▶ _Exercise goal_: From the listing below, copy only the lines from the line that contains "N 4.771 2.755 9.74" to the line that contains "Ga 6.36 3.672 10.395", counting those two lines as part of the copy.

--- START ---

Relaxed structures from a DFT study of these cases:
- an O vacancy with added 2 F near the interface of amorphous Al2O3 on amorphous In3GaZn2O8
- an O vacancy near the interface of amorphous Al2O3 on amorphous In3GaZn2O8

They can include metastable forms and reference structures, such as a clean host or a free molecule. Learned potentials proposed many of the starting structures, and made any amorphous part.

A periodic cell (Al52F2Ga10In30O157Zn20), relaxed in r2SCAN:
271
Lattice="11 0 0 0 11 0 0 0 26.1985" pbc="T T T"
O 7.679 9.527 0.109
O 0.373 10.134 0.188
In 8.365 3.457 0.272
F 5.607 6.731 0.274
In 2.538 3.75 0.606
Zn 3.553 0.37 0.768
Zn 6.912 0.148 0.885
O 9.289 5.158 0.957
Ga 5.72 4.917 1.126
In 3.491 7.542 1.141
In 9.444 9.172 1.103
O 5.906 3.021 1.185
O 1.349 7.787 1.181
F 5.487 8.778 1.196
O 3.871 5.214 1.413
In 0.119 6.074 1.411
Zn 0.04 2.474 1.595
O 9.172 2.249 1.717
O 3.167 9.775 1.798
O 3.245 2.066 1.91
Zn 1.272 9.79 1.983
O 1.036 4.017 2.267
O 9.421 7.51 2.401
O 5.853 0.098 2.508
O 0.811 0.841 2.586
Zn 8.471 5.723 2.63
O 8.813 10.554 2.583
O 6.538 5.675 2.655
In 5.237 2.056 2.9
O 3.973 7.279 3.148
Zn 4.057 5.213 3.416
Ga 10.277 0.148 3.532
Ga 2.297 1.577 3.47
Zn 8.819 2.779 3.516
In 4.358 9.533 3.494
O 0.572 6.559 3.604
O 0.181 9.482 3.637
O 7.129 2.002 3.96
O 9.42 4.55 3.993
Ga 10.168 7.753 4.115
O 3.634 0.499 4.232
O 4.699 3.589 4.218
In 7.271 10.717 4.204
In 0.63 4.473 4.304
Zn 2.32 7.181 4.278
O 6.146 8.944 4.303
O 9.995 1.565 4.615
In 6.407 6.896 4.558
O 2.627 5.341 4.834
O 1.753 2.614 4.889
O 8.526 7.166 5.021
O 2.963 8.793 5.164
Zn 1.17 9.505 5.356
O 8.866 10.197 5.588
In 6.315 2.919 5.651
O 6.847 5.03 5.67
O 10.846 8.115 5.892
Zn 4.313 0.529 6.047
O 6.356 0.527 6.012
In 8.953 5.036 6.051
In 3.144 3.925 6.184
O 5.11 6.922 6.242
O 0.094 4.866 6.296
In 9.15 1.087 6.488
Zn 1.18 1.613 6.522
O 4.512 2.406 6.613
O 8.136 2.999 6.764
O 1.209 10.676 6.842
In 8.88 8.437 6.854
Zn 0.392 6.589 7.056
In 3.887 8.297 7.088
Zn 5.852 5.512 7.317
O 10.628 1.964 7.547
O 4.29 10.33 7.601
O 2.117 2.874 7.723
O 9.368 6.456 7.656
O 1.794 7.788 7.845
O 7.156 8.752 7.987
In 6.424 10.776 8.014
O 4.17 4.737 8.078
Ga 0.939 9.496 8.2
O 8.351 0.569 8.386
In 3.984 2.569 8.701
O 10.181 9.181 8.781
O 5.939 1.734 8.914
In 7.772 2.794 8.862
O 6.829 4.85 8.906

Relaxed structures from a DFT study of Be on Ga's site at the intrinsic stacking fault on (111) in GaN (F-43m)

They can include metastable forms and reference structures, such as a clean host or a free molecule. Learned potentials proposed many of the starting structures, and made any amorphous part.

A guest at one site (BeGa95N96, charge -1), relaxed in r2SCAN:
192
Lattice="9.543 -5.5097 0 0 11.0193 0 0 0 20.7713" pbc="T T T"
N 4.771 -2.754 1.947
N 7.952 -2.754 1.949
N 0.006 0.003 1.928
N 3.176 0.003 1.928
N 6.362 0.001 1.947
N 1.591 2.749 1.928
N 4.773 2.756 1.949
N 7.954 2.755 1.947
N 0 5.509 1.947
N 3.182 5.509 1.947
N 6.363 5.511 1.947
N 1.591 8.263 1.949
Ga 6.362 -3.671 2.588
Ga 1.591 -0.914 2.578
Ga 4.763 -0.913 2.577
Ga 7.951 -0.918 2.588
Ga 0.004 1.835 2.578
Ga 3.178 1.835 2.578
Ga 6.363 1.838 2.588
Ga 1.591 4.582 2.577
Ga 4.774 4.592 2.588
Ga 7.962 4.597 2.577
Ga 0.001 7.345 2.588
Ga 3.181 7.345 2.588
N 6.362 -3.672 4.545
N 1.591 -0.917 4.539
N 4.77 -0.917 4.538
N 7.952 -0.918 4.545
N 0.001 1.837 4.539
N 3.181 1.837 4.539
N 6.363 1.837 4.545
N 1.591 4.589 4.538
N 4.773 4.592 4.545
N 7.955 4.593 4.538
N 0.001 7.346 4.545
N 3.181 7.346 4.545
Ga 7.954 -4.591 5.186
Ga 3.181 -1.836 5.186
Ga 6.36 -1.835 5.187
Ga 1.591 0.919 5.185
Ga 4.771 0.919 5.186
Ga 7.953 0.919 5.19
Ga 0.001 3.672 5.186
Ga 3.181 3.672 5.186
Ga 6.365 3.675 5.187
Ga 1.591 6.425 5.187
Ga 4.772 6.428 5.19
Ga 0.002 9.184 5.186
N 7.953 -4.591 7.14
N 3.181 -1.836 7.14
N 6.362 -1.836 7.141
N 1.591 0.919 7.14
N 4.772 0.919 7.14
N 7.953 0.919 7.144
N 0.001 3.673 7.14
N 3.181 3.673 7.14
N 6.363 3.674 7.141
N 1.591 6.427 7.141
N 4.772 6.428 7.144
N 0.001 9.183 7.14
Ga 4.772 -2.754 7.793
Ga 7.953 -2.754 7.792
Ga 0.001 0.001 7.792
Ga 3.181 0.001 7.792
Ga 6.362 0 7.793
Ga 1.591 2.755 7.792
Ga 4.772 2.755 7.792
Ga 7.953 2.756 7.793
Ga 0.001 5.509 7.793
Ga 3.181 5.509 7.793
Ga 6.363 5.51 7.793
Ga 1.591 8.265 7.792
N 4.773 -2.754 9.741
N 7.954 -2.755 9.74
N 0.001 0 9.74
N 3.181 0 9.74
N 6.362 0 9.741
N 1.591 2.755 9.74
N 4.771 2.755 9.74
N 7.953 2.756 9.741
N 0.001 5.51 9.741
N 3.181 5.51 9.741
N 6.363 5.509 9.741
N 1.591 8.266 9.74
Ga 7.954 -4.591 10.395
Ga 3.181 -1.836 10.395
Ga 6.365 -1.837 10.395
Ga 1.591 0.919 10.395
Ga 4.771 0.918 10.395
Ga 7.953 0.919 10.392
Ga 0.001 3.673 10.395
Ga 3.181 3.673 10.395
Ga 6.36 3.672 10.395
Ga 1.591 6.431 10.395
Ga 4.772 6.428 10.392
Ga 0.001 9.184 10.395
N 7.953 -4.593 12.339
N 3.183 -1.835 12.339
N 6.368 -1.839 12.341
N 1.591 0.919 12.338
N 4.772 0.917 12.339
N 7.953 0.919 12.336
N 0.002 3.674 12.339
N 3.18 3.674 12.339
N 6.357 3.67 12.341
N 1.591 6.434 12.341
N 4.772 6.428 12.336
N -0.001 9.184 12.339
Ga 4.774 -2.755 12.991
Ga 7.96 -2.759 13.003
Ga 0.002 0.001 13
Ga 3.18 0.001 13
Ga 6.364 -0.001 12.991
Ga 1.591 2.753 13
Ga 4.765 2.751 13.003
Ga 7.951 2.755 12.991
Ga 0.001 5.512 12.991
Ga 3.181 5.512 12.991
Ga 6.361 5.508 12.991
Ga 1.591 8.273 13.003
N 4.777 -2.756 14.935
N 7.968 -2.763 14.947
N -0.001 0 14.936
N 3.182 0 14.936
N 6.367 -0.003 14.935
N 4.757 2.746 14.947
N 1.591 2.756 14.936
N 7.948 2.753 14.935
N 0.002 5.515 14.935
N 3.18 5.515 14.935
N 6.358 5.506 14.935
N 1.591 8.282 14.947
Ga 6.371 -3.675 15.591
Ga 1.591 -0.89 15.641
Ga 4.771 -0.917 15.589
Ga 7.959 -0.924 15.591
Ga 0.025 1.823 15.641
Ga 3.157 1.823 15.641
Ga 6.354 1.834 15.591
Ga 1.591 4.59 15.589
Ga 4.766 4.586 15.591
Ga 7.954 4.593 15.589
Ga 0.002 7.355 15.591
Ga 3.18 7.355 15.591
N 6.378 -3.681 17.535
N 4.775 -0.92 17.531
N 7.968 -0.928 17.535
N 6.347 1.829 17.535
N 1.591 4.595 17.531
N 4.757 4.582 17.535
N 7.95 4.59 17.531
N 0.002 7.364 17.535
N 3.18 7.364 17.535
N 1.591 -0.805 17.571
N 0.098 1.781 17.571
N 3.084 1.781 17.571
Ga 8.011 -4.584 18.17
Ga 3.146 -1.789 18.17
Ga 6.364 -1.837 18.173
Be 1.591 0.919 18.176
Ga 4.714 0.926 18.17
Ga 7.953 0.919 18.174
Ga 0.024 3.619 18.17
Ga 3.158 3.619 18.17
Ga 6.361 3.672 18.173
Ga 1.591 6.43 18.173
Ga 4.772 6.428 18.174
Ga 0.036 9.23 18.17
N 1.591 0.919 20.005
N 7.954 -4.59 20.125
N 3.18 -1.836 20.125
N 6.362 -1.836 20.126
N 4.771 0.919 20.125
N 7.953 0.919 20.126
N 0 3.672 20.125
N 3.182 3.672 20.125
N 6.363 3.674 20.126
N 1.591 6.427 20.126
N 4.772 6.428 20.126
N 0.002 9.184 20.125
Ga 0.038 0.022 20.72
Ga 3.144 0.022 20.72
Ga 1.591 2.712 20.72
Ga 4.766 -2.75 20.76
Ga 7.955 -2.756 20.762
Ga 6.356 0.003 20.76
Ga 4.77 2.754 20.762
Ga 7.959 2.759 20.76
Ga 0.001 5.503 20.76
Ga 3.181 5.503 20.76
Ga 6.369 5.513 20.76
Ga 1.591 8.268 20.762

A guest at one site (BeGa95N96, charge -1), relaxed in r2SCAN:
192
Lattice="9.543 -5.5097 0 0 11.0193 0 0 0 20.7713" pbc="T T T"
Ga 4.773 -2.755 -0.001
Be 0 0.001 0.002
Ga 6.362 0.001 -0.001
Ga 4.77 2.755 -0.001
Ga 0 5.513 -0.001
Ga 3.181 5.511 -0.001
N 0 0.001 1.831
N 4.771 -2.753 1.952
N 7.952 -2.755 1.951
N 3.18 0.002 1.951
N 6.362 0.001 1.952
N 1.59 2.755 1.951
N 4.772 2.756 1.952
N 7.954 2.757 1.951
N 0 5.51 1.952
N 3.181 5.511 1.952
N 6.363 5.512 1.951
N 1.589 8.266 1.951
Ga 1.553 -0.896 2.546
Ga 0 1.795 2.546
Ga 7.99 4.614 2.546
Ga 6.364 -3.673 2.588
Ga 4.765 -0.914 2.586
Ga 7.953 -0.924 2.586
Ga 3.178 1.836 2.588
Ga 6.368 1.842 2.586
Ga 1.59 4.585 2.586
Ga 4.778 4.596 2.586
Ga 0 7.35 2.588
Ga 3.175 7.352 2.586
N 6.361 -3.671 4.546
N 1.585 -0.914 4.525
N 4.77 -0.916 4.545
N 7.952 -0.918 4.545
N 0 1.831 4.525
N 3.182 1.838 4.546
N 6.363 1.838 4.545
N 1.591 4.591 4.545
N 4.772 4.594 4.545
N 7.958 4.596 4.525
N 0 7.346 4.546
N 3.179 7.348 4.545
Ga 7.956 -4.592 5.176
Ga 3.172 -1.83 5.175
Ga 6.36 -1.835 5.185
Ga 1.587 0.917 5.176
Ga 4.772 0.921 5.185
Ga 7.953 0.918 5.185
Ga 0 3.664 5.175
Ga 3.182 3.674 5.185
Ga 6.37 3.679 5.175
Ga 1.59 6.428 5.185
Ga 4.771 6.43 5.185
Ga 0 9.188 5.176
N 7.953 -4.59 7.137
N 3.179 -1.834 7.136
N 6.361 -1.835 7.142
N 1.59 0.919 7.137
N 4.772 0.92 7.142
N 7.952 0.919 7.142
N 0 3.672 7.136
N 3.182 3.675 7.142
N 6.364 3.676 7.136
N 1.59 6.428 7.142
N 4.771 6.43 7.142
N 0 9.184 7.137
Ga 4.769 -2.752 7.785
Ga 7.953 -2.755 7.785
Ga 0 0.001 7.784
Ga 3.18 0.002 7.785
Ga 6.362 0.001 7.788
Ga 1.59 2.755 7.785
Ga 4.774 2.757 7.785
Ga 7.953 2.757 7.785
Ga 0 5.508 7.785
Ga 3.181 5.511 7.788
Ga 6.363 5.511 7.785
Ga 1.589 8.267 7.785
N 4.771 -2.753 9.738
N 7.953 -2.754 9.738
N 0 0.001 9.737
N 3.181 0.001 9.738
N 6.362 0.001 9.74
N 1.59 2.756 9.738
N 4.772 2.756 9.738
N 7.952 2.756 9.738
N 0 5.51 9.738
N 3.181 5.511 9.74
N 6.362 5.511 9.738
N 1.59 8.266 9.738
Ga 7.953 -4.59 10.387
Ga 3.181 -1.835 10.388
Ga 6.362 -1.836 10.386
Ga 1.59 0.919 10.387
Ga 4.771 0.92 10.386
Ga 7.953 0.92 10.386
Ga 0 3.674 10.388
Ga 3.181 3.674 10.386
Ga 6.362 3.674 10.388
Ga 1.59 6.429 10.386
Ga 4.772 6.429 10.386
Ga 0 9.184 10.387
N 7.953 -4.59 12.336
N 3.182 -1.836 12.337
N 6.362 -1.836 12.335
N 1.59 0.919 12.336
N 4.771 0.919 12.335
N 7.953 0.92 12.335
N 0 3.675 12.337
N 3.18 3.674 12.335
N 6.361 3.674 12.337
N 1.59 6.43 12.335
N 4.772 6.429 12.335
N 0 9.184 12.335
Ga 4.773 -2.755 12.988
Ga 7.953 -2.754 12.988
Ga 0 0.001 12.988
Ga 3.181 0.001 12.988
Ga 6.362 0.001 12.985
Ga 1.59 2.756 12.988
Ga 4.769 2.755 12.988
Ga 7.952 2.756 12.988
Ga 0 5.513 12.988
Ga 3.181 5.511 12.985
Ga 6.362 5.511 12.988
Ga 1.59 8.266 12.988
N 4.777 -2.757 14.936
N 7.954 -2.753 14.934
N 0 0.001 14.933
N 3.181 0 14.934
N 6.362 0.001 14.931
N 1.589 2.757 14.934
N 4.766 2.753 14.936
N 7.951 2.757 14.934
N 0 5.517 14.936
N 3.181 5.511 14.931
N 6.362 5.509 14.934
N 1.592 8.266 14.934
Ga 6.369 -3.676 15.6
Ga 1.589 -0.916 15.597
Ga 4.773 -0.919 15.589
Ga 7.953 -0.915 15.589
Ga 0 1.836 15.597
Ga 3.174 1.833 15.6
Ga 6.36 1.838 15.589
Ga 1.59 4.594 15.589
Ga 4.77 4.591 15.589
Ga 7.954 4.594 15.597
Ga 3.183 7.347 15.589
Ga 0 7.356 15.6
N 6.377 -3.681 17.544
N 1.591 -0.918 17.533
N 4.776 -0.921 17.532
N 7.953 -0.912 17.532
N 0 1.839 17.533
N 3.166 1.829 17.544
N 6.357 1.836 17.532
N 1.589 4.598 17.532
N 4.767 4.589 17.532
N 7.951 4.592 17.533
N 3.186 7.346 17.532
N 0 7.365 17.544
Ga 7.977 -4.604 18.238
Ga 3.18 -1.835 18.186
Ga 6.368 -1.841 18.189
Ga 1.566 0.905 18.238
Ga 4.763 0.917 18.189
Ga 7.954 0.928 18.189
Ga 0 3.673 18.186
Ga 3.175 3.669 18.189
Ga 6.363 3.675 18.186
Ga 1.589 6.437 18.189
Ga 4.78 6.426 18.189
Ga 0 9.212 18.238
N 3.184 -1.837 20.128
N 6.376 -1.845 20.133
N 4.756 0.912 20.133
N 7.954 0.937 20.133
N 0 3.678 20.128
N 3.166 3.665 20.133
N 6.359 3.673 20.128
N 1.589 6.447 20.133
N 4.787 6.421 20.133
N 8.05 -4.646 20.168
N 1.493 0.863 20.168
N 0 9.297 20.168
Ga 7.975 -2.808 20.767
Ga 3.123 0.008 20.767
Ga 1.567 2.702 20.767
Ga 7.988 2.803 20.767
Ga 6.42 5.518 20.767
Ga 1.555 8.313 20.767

--- END ---

▶ _Written solution_:
N 4.771 2.755 9.74
N 7.953 2.756 9.741
N 0.001 5.51 9.741
N 3.181 5.51 9.741
N 6.363 5.509 9.741
N 1.591 8.266 9.74
Ga 7.954 -4.591 10.395
Ga 3.181 -1.836 10.395
Ga 6.365 -1.837 10.395
Ga 1.591 0.919 10.395
Ga 4.771 0.918 10.395
Ga 7.953 0.919 10.392
Ga 0.001 3.673 10.395
Ga 3.181 3.673 10.395
Ga 6.36 3.672 10.395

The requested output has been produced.